__WORK TO BE COMPLETED__
The result should consist solely of the line containing "SrCa2In2Ge (Cmcm, orthorhombic), r2SCAN-optimized" and the lines that follow it below, each reproduced exactly, the last line included.
* * * * * * * * *
Computed values

SrRh2P2 (I4/mmm, tetragonal), r²SCAN geometry by LAK → average carrier speed at the Fermi level 5.28 ×10⁵ m/s
B2 YIn, r²SCAN geometry by r²SCAN → average carrier speed at the Fermi level 6.48 ×10⁵ m/s
BaNi2Si2 (Cmcm, orthorhombic), r2SCAN-relaxed structure, b < a < c by r²SCAN → average carrier speed at the Fermi level 5.05 ×10⁵ m/s
NbPS (Immm, orthorhombic), r2SCAN-optimized geometry with lattice parameters a < b < c by r²SCAN → average carrier speed at the Fermi level 3.44 ×10⁵ m/s
ZrCu2P2 (P-3m1), r2SCAN structure by LAK → average carrier speed at the Fermi level 6.26 ×10⁵ m/s
SrHg2 (P6/mmm), r2SCAN structure by r2SCAN with spin–orbit coupling (remark: the lattice has imaginary phonons at 295 K in one or more functionals) → average carrier speed at the Fermi level 6.97 ×10⁵ m/s
BaSn5 (P6/mmm), r2SCAN structure by r²SCAN → average carrier speed at the Fermi level 11.3 ×10⁵ m/s
ZrNiSb (Pnma, orthorhombic), r2SCAN-relaxed structure, b < a < c by LAK → average carrier speed at the Fermi level 3.56 ×10⁵ m/s
HfRhSn (P-62c), r2SCAN structure by r²SCAN → average carrier speed at the Fermi level 2.78 ×10⁵ m/s
HfCo2Si2 (I4/mmm, tetragonal), r²SCAN geometry by HSE → average carrier speed at the Fermi level 6.82 ×10⁵ m/s
Al5Mo (R-3c, rhombohedral), r²SCAN geometry by LAK → average carrier speed at the Fermi level 6.96 ×10⁵ m/s
Hg3Tl (Pm-3m, cubic), r²SCAN geometry by GGA-PBEsol → average carrier speed at the Fermi level 13.0 ×10⁵ m/s
ThCr2Si2-type YIr2Si2, r²SCAN geometry by HSE → average carrier speed at the Fermi level 8.33 ×10⁵ m/s
NiP (nickel monophosphide) (Pbca, orthorhombic), r2SCAN-optimized geometry with lattice parameters a < c < b by HSE → average carrier speed at the Fermi level 4.73 ×10⁵ m/s
Zr5Ir3 (P63/mcm), r2SCAN structure by LAK → average carrier speed at the Fermi level 2.86 ×10⁵ m/s
Ni3Bi2Se2 (C2/m, monoclinic), crystal structure from r²SCAN, lattice constants ordered c < b < a by HSE → average carrier speed at the Fermi level 7.95 ×10⁵ m/s
CaHg2 (P6/mmm, hexagonal), r²SCAN geometry by HSE → average carrier speed at the Fermi level 10.1 ×10⁵ m/s
Sc3OsC4 (Immm, orthorhombic), r2SCAN-optimized geometry with lattice parameters a < b < c by LAK → average carrier speed at the Fermi level 4.78 ×10⁵ m/s
LaNiSb (P63/mmc), r2SCAN structure by r2SCAN with spin–orbit coupling → average carrier speed at the Fermi level 3.98 ×10⁵ m/s
L12 LiAu3, r²SCAN geometry by r2SCAN with spin–orbit coupling → average carrier speed at the Fermi level 9.83 ×10⁵ m/s
Y3PbC (Pm-3m, cubic), r²SCAN geometry by r2SCAN with spin–orbit coupling → average carrier speed at the Fermi level 4.54 ×10⁵ m/s
SrCa2In2Ge (Cmcm, orthorhombic), r2SCAN-optimized geometry with lattice parameters a < b < c by LAK → average carrier speed at the Fermi level 5.39 ×10⁵ m/s
PtHg (P4/mmm), r2SCAN structure by r²SCAN → average carrier speed at the Fermi level 12.1 ×10⁵ m/s
HfAu3 (Pmmn, orthorhombic), r2SCAN-optimized geometry with lattice parameters a < c < b by r²SCAN → average carrier speed at the Fermi level 6.52 ×10⁵ m/s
* * * * * * * * *
__RESPONSE TO THIS EXERCISE__
SrCa2In2Ge (Cmcm, orthorhombic), r2SCAN-optimized geometry with lattice parameters a < b < c by LAK → average carrier speed at the Fermi level 5.39 ×10⁵ m/s
PtHg (P4/mmm), r2SCAN structure by r²SCAN → average carrier speed at the Fermi level 12.1 ×10⁵ m/s
HfAu3 (Pmmn, orthorhombic), r2SCAN-optimized geometry with lattice parameters a < c < b by r²SCAN → average carrier speed at the Fermi level 6.52 ×10⁵ m/s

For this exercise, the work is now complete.